WORK ORDER:
Look for the line containing "Q: What does ML-r2SCAN give for orthorhombic AlOs2B3" in the entries below, then print that line and all that follow it exactly.

Start of DATA

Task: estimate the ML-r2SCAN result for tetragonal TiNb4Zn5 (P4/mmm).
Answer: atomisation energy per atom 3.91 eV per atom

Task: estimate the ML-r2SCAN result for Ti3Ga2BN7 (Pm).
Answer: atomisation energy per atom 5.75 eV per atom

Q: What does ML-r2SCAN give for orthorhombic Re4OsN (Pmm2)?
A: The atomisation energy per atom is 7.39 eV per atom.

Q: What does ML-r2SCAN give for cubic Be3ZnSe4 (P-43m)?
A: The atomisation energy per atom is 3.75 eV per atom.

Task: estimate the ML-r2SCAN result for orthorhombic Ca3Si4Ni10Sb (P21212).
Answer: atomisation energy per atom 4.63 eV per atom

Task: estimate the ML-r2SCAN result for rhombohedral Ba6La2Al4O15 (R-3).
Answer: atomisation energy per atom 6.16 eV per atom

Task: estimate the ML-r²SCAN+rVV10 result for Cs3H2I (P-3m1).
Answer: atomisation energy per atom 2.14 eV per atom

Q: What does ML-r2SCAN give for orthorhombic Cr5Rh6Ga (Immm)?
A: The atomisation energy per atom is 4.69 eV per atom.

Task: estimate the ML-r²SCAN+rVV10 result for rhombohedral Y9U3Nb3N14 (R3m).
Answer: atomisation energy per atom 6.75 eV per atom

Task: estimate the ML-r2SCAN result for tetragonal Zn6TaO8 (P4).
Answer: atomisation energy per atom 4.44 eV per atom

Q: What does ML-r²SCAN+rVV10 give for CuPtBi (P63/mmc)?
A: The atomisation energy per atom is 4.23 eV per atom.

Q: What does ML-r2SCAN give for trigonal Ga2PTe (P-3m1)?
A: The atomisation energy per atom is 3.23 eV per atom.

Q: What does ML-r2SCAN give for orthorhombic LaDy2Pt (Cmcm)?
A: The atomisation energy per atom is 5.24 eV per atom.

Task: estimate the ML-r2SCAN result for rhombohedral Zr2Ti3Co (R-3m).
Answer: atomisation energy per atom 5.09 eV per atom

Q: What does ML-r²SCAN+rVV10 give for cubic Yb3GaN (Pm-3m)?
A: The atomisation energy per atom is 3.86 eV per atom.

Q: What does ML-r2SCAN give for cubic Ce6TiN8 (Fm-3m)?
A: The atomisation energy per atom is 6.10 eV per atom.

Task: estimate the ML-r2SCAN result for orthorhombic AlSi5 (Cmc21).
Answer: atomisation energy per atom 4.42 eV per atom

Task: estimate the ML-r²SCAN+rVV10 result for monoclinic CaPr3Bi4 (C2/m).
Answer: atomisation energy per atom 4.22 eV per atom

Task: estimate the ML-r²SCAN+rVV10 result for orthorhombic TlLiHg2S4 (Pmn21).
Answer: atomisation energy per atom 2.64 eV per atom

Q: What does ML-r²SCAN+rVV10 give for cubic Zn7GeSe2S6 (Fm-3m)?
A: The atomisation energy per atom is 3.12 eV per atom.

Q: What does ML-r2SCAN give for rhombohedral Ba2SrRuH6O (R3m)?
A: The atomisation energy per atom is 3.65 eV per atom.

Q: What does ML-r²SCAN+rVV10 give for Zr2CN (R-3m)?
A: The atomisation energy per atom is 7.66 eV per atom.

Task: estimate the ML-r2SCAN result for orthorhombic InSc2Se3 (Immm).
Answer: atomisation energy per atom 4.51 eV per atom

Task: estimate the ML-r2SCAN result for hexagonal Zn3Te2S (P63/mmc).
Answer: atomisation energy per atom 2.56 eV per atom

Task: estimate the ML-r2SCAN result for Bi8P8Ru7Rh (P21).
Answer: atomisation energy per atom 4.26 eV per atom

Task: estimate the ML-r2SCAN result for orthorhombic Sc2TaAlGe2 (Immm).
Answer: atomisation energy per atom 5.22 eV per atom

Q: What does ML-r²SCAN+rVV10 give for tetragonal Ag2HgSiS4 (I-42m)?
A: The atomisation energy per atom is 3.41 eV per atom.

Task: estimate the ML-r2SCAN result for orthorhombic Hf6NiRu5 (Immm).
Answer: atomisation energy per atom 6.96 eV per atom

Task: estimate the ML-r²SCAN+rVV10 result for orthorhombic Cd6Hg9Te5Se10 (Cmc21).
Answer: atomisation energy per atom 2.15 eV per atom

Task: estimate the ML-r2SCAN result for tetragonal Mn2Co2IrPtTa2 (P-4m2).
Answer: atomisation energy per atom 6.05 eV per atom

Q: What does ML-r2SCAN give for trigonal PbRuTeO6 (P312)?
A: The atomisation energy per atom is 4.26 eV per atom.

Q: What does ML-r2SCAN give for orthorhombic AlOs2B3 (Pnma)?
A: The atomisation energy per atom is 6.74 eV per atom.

End of DATA

PROBLEM SOLUTION:
Q: What does ML-r2SCAN give for orthorhombic AlOs2B3 (Pnma)?
A: The atomisation energy per atom is 6.74 eV per atom.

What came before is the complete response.